_What this task involves:_ From the data below, set down exactly the lines between the one holding "plasmonic quality −ε1/ε2 at 633 nm: 0.58" and the one holding "## TiPtAuAl in F-43m", inclusive, and no others.

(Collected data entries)
◆ ◆ ◆

DFT results

## monoclinic Tl$_2$InSe$_3$ in C2/c, No. 15
r²SCAN+rVV10 results
unscreened plasma energy of free electrons: 3.00 eV
least unscreened plasma energy over polarisations: 1.41 eV
lowest plasmon: 13.81 eV
sunlight absorbed by an opaque piece: 60 %
daylight through a 10 nm film: 41 %
width of hyperbolic range: 0.43 eV

## NbAu8 in I4/mmm
DFT-r2SCAN results
unscreened plasma energy of free electrons: 5.42 eV
least unscreened plasma energy over polarisations: 4.89 eV
plasmonic quality −ε1/ε2 at 633 nm: 0.63
sunlight absorbed by an opaque piece: 32 %
daylight through a 10 nm film: 29 %
width of hyperbolic range: 0.00 eV

## tetragonal Y$_2$ZnIn in P4/mmm, No. 123
DFT-r2SCAN results
unscreened plasma energy of free electrons: 3.62 eV
least unscreened plasma energy over polarisations: 3.36 eV
lowest plasmon: 12.64 eV
plasmonic quality −ε1/ε2 at 633 nm: 0.00
sunlight absorbed by an opaque piece: 45 %
daylight through a 10 nm film: 21 %

## Mg2Si in Pnma
DFT-r2SCAN results
unscreened plasma energy of free electrons: 2.24 eV
least unscreened plasma energy over polarisations: 1.89 eV
lowest plasmon: 13.92 eV
sunlight absorbed by an opaque piece: 47 %
daylight through a 10 nm film: 13 %
width of hyperbolic range: 0.00 eV

## V2Rh9Pt in P4/mmm
DFT-r2SCAN results
unscreened plasma energy of free electrons: 4.80 eV
least unscreened plasma energy over polarisations: 4.01 eV
lowest plasmon: 9.31 eV
plasmonic quality −ε1/ε2 at 633 nm: 0.59
sunlight absorbed by an opaque piece: 23 %
daylight through a 10 nm film: 8 %

## tetragonal CaYZn$_2$ in P4/mmm, No. 123
DFT-r2SCAN results
unscreened plasma energy of free electrons: 4.17 eV
least unscreened plasma energy over polarisations: 3.57 eV
lowest plasmon: 12.33 eV
sunlight absorbed by an opaque piece: 41 %
daylight through a 10 nm film: 33 %
width of hyperbolic range: 0.00 eV

## HfPtAu in I4mm
DFT-r2SCAN results
unscreened plasma energy of free electrons: 4.68 eV
least unscreened plasma energy over polarisations: 4.14 eV
lowest plasmon: 11.68 eV
interband onset: 0.74 eV
sunlight absorbed by an opaque piece: 56 %
daylight through a 10 nm film: 37 %

## hexagonal Ti$_6$AlP$_2$ in P-62m, No. 189
DFT-r2SCAN results
unscreened plasma energy of free electrons: 2.27 eV
least unscreened plasma energy over polarisations: 1.83 eV
lowest plasmon: 18.91 eV
plasmonic quality −ε1/ε2 at 633 nm: 0.29
sunlight absorbed by an opaque piece: 43 %
daylight through a 10 nm film: 31 %

## tetragonal Ti$_2$NiIr$_9$ in P4/mmm, No. 123
DFT-r2SCAN results
unscreened plasma energy of free electrons: 4.81 eV
least unscreened plasma energy over polarisations: 3.80 eV
plasmonic quality −ε1/ε2 at 633 nm: 0.05
sunlight absorbed by an opaque piece: 30 %
daylight through a 10 nm film: 10 %
width of hyperbolic range: 0.00 eV

## tetragonal Sr$_2$Pd$_3$AuAs$_4$ in P-4m2, No. 115
DFT-r2SCAN results
unscreened plasma energy of free electrons: 4.01 eV
least unscreened plasma energy over polarisations: 3.07 eV
lowest plasmon: 13.57 eV
plasmonic quality −ε1/ε2 at 633 nm: 0.64
sunlight absorbed by an opaque piece: 41 %
daylight through a 10 nm film: 49 %

## La3Ni7Zn2 in R-3m
DFT-r2SCAN results
unscreened plasma energy of free electrons: 3.14 eV
least unscreened plasma energy over polarisations: 2.44 eV
lowest plasmon: 11.92 eV
plasmonic quality −ε1/ε2 at 633 nm: 0.20
sunlight absorbed by an opaque piece: 39 %
daylight through a 10 nm film: 23 %

## YGa6Al in P4/mmm
DFT-r2SCAN results
unscreened plasma energy of free electrons: 6.54 eV
least unscreened plasma energy over polarisations: 6.35 eV
lowest plasmon: 14.09 eV
plasmonic quality −ε1/ε2 at 633 nm: 1.1
sunlight absorbed by an opaque piece: 19 %
daylight through a 10 nm film: 9 %

## ScZr2Ir3 in P4/mmm
DFT-r2SCAN results
unscreened plasma energy of free electrons: 6.18 eV
least unscreened plasma energy over polarisations: 4.05 eV
lowest plasmon: 11.66 eV
plasmonic quality −ε1/ε2 at 633 nm: 0.31
sunlight absorbed by an opaque piece: 39 %
daylight through a 10 nm film: 37 %

## hexagonal MoNi$_5$ in P-62m, No. 189
DFT-r2SCAN results
unscreened plasma energy of free electrons: 3.19 eV
least unscreened plasma energy over polarisations: 3.08 eV
sunlight absorbed by an opaque piece: 34 %
daylight through a 10 nm film: 11 %
width of hyperbolic range: 0.00 eV
mean interband ε2 from 800 to 2500 nm: 64

## rhombohedral Y$_8$Si$_3$Te$_4$Se in R-3m, No. 166
r²SCAN+rVV10 results
unscreened plasma energy of free electrons: 3.27 eV
least unscreened plasma energy over polarisations: 2.91 eV
lowest plasmon: 0.91 eV
width of clear window above plasmon: 0.00 eV
sunlight absorbed by an opaque piece: 62 %
daylight through a 10 nm film: 43 %

## monoclinic Rh$_6$Ir$_2$Pt in C2/m, No. 12
DFT-r2SCAN results
unscreened plasma energy of free electrons: 7.66 eV
least unscreened plasma energy over polarisations: 7.49 eV
lowest plasmon: 8.82 eV
plasmonic quality −ε1/ε2 at 633 nm: 1.1
sunlight absorbed by an opaque piece: 17 %
daylight through a 10 nm film: 10 %

## CaMnNiP2 in I-4m2, No. 119
DFT-r2SCAN results
unscreened plasma energy of free electrons: 3.48 eV
least unscreened plasma energy over polarisations: 3.16 eV
lowest plasmon: 17.23 eV
sunlight absorbed by an opaque piece: 54 %
daylight through a 10 nm film: 36 %
width of hyperbolic range: 0.00 eV

## tetragonal ordered LaIn$_{0.75}$Ga$_{0.25}$ in P4/mmm, No. 123
DFT-r2SCAN results
unscreened plasma energy of free electrons: 3.07 eV
least unscreened plasma energy over polarisations: 2.74 eV
lowest plasmon: 11.75 eV
plasmonic quality −ε1/ε2 at 633 nm: 0.12
sunlight absorbed by an opaque piece: 38 %
daylight through a 10 nm film: 20 %

## rhombohedral SrCa$_2$Pt$_9$ in R-3m, No. 166
DFT-r2SCAN results
unscreened plasma energy of free electrons: 3.60 eV
least unscreened plasma energy over polarisations: 2.32 eV
plasmonic quality −ε1/ε2 at 633 nm: 0.39
sunlight absorbed by an opaque piece: 35 %
daylight through a 10 nm film: 21 %
width of hyperbolic range: 0.00 eV

## tetragonal Ca$_2$ScPt$_7$Ge$_3$ in I-4m2, No. 119
DFT-r2SCAN results
unscreened plasma energy of free electrons: 2.96 eV
least unscreened plasma energy over polarisations: 1.43 eV
lowest plasmon: 13.71 eV
plasmonic quality −ε1/ε2 at 633 nm: 0.06
sunlight absorbed by an opaque piece: 42 %
daylight through a 10 nm film: 21 %

## BaMg2Ga4Al in R-3m
DFT-r2SCAN results
unscreened plasma energy of free electrons: 5.33 eV
least unscreened plasma energy over polarisations: 2.50 eV
lowest plasmon: 11.66 eV
plasmonic quality −ε1/ε2 at 633 nm: 0.58
sunlight absorbed by an opaque piece: 26 %
daylight through a 10 nm film: 17 %

## La4InN in Cmcm
DFT-r2SCAN results
unscreened plasma energy of free electrons: 2.62 eV
least unscreened plasma energy over polarisations: 1.89 eV
lowest plasmon: 10.90 eV
plasmonic quality −ε1/ε2 at 633 nm: 0.22
sunlight absorbed by an opaque piece: 43 %
daylight through a 10 nm film: 29 %

## TiPtAuAl in F-43m
DFT-r2SCAN results
unscreened plasma energy of free electrons: 4.54 eV
lowest plasmon: 13.02 eV
sunlight absorbed by an opaque piece: 47 %
daylight through a 10 nm film: 32 %
mean interband ε2 from 800 to 2500 nm: 32

## Mg2Pt9Sb in P4/mmm
DFT-r2SCAN results
unscreened plasma energy of free electrons: 3.85 eV
least unscreened plasma energy over polarisations: 2.89 eV
lowest plasmon: 19.28 eV
sunlight absorbed by an opaque piece: 38 %
daylight through a 10 nm film: 13 %
width of hyperbolic range: 0.00 eV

◆ ◆ ◆

_Response box:_
plasmonic quality −ε1/ε2 at 633 nm: 0.58
sunlight absorbed by an opaque piece: 26 %
daylight through a 10 nm film: 17 %

## La4InN in Cmcm
DFT-r2SCAN results
unscreened plasma energy of free electrons: 2.62 eV
least unscreened plasma energy over polarisations: 1.89 eV
lowest plasmon: 10.90 eV
plasmonic quality −ε1/ε2 at 633 nm: 0.22
sunlight absorbed by an opaque piece: 43 %
daylight through a 10 nm film: 29 %

## TiPtAuAl in F-43m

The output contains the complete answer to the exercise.